What is required
Write out each record below, word for word.

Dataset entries

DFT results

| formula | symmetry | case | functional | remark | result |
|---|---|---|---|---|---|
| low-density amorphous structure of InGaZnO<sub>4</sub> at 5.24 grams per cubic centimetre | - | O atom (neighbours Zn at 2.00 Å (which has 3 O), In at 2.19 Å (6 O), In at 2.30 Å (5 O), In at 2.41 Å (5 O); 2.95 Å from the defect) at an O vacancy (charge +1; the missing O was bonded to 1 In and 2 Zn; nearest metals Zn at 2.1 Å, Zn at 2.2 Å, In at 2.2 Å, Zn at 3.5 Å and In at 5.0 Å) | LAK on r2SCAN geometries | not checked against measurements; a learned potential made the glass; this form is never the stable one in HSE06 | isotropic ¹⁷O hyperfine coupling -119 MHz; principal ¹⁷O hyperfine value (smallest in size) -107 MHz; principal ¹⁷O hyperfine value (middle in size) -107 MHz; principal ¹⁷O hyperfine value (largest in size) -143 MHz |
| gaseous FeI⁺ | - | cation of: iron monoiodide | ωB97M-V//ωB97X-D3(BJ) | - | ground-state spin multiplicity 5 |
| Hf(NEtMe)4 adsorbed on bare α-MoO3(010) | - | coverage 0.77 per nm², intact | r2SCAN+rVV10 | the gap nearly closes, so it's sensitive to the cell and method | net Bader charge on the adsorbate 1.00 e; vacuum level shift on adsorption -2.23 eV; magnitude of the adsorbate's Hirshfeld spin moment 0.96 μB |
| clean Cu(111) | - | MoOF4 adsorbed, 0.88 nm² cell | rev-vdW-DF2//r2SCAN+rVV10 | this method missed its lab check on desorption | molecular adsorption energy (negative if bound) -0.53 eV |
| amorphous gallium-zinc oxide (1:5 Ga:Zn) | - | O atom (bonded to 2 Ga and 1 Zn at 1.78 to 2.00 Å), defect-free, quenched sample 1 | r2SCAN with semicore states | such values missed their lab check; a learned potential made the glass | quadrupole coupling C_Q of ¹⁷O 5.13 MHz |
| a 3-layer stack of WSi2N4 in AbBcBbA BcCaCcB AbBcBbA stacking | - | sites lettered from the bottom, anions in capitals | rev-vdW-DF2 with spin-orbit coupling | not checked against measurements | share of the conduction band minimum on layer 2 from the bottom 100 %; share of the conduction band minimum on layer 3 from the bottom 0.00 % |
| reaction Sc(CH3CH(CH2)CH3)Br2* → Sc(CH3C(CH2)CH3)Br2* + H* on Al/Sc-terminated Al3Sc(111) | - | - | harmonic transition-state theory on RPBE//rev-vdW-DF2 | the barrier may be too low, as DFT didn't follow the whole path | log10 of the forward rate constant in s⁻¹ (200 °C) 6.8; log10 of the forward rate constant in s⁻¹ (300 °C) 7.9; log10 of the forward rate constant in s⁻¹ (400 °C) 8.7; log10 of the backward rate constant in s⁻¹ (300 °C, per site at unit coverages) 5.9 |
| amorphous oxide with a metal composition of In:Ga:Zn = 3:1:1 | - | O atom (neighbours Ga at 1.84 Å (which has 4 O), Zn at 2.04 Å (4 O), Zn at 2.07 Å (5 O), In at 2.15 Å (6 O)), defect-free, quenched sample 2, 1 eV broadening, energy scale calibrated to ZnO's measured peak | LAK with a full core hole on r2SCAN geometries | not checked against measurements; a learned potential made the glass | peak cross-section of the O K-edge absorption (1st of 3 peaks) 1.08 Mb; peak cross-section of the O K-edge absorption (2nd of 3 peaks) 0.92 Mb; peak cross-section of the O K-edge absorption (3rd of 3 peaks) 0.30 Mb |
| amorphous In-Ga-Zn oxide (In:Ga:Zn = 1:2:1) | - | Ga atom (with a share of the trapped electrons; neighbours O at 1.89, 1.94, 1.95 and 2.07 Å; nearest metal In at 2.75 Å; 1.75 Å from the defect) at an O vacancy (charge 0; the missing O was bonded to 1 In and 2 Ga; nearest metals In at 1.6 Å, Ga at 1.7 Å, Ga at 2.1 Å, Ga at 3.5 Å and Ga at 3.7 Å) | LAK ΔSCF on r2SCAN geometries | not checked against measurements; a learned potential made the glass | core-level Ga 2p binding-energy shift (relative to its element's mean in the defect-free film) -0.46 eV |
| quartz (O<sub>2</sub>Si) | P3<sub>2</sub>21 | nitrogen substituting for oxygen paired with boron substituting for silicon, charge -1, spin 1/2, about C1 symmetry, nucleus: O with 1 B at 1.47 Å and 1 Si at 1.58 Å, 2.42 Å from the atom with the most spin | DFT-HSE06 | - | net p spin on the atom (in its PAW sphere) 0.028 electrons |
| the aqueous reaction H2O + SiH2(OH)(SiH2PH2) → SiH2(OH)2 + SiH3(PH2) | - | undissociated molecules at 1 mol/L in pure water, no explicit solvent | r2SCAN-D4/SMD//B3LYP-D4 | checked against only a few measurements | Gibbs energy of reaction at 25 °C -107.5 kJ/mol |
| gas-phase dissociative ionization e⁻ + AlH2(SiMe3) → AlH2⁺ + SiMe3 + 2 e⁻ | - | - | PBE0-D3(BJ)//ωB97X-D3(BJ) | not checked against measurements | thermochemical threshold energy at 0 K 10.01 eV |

Output of the task
DFT results

| formula | symmetry | case | functional | remark | result |
|---|---|---|---|---|---|
| low-density amorphous structure of InGaZnO<sub>4</sub> at 5.24 grams per cubic centimetre | - | O atom (neighbours Zn at 2.00 Å (which has 3 O), In at 2.19 Å (6 O), In at 2.30 Å (5 O), In at 2.41 Å (5 O); 2.95 Å from the defect) at an O vacancy (charge +1; the missing O was bonded to 1 In and 2 Zn; nearest metals Zn at 2.1 Å, Zn at 2.2 Å, In at 2.2 Å, Zn at 3.5 Å and In at 5.0 Å) | LAK on r2SCAN geometries | not checked against measurements; a learned potential made the glass; this form is never the stable one in HSE06 | isotropic ¹⁷O hyperfine coupling -119 MHz; principal ¹⁷O hyperfine value (smallest in size) -107 MHz; principal ¹⁷O hyperfine value (middle in size) -107 MHz; principal ¹⁷O hyperfine value (largest in size) -143 MHz |
| gaseous FeI⁺ | - | cation of: iron monoiodide | ωB97M-V//ωB97X-D3(BJ) | - | ground-state spin multiplicity 5 |
| Hf(NEtMe)4 adsorbed on bare α-MoO3(010) | - | coverage 0.77 per nm², intact | r2SCAN+rVV10 | the gap nearly closes, so it's sensitive to the cell and method | net Bader charge on the adsorbate 1.00 e; vacuum level shift on adsorption -2.23 eV; magnitude of the adsorbate's Hirshfeld spin moment 0.96 μB |
| clean Cu(111) | - | MoOF4 adsorbed, 0.88 nm² cell | rev-vdW-DF2//r2SCAN+rVV10 | this method missed its lab check on desorption | molecular adsorption energy (negative if bound) -0.53 eV |
| amorphous gallium-zinc oxide (1:5 Ga:Zn) | - | O atom (bonded to 2 Ga and 1 Zn at 1.78 to 2.00 Å), defect-free, quenched sample 1 | r2SCAN with semicore states | such values missed their lab check; a learned potential made the glass | quadrupole coupling C_Q of ¹⁷O 5.13 MHz |
| a 3-layer stack of WSi2N4 in AbBcBbA BcCaCcB AbBcBbA stacking | - | sites lettered from the bottom, anions in capitals | rev-vdW-DF2 with spin-orbit coupling | not checked against measurements | share of the conduction band minimum on layer 2 from the bottom 100 %; share of the conduction band minimum on layer 3 from the bottom 0.00 % |
| reaction Sc(CH3CH(CH2)CH3)Br2* → Sc(CH3C(CH2)CH3)Br2* + H* on Al/Sc-terminated Al3Sc(111) | - | - | harmonic transition-state theory on RPBE//rev-vdW-DF2 | the barrier may be too low, as DFT didn't follow the whole path | log10 of the forward rate constant in s⁻¹ (200 °C) 6.8; log10 of the forward rate constant in s⁻¹ (300 °C) 7.9; log10 of the forward rate constant in s⁻¹ (400 °C) 8.7; log10 of the backward rate constant in s⁻¹ (300 °C, per site at unit coverages) 5.9 |
| amorphous oxide with a metal composition of In:Ga:Zn = 3:1:1 | - | O atom (neighbours Ga at 1.84 Å (which has 4 O), Zn at 2.04 Å (4 O), Zn at 2.07 Å (5 O), In at 2.15 Å (6 O)), defect-free, quenched sample 2, 1 eV broadening, energy scale calibrated to ZnO's measured peak | LAK with a full core hole on r2SCAN geometries | not checked against measurements; a learned potential made the glass | peak cross-section of the O K-edge absorption (1st of 3 peaks) 1.08 Mb; peak cross-section of the O K-edge absorption (2nd of 3 peaks) 0.92 Mb; peak cross-section of the O K-edge absorption (3rd of 3 peaks) 0.30 Mb |
| amorphous In-Ga-Zn oxide (In:Ga:Zn = 1:2:1) | - | Ga atom (with a share of the trapped electrons; neighbours O at 1.89, 1.94, 1.95 and 2.07 Å; nearest metal In at 2.75 Å; 1.75 Å from the defect) at an O vacancy (charge 0; the missing O was bonded to 1 In and 2 Ga; nearest metals In at 1.6 Å, Ga at 1.7 Å, Ga at 2.1 Å, Ga at 3.5 Å and Ga at 3.7 Å) | LAK ΔSCF on r2SCAN geometries | not checked against measurements; a learned potential made the glass | core-level Ga 2p binding-energy shift (relative to its element's mean in the defect-free film) -0.46 eV |
| quartz (O<sub>2</sub>Si) | P3<sub>2</sub>21 | nitrogen substituting for oxygen paired with boron substituting for silicon, charge -1, spin 1/2, about C1 symmetry, nucleus: O with 1 B at 1.47 Å and 1 Si at 1.58 Å, 2.42 Å from the atom with the most spin | DFT-HSE06 | - | net p spin on the atom (in its PAW sphere) 0.028 electrons |
| the aqueous reaction H2O + SiH2(OH)(SiH2PH2) → SiH2(OH)2 + SiH3(PH2) | - | undissociated molecules at 1 mol/L in pure water, no explicit solvent | r2SCAN-D4/SMD//B3LYP-D4 | checked against only a few measurements | Gibbs energy of reaction at 25 °C -107.5 kJ/mol |
| gas-phase dissociative ionization e⁻ + AlH2(SiMe3) → AlH2⁺ + SiMe3 + 2 e⁻ | - | - | PBE0-D3(BJ)//ωB97X-D3(BJ) | not checked against measurements | thermochemical threshold energy at 0 K 10.01 eV |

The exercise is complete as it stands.